:: Your instructions ::
Retype, word for word, every line of the records below starting at the one that contains "Sb2I2F11, C2, (111)" and ending at the one that contains "B2 PdIn(2 2"; include both of those lines and nothing more.

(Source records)
== Segment start ==

Crystal, Space group, Case, Functional, Remark, γ_surf [J m⁻²]
LaMg3Ga2(20-21) surface, P6/mmm, -, DFT-r2SCAN, -, 0.9
Ag2InAlO4(10-10) surface, P-3m1, -, DFT-r2SCAN, -, 0.6
A15 Nb3Ge, Pm-3n, (321) surface, DFT-r2SCAN, -, 2.1
orthorhombic ZnSnN2(1 0 0) surface, Pna21, -, DFT-r2SCAN, -, 1.6
CaW2Al4(1 1 0) surface, I4/mmm, -, DFT-r2SCAN, -, 1.7
Gd2Cu2As3O(1 0 -2) surface, P21/m, -, DFT-r2SCAN, -, 1.0
Sb2I2F11, C2, (111) surface, r²SCAN+rVV10, -, 0.1
Fe3Ge, Pm-3m, (211) surface, DFT-r2SCAN, -, 2.0
Cd5TeS4, I-4, (312) surface, DFT-r2SCAN, -, 0.4
CdTe(11-22) surface, P63mc, -, DFT-r2SCAN, -, 0.3
LiSr4B3N6(1 1 0) surface, Im-3m, -, r²SCAN+rVV10, may be polar, 1.4
B2 PdIn(2 2 1) surface, -, -, DFT-r2SCAN, -, 1.0
PdSiS3(2 0 -1) surface, C2/m, -, DFT-r2SCAN, -, 0.0
Pb3SnO8(11-20) surface, P3221, -, DFT-r2SCAN, perhaps lowered by a distortion, 0.5
LiNdSb2, P4/nmm, (112) surface, DFT-r2SCAN, -, 0.8
CaTi2O5(1 1 3) surface, Cmcm, -, DFT-r2SCAN, -, 1.0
Simulation summary

Task: estimate the DFT (PBEsol) result for a neutral O vacancy (VO) (2-fold site) in rhombohedral NiBi2PtO6 (R3, rhombohedral) (30-atom supercell).
Answer: total spin moment ms of the cell 6 μ_B and largest single-site spin moment (m_max) 1.428 μ_B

== Segment end ==

:: Task output ::
Sb2I2F11, C2, (111) surface, r²SCAN+rVV10, -, 0.1
Fe3Ge, Pm-3m, (211) surface, DFT-r2SCAN, -, 2.0
Cd5TeS4, I-4, (312) surface, DFT-r2SCAN, -, 0.4
CdTe(11-22) surface, P63mc, -, DFT-r2SCAN, -, 0.3
LiSr4B3N6(1 1 0) surface, Im-3m, -, r²SCAN+rVV10, may be polar, 1.4
B2 PdIn(2 2 1) surface, -, -, DFT-r2SCAN, -, 1.0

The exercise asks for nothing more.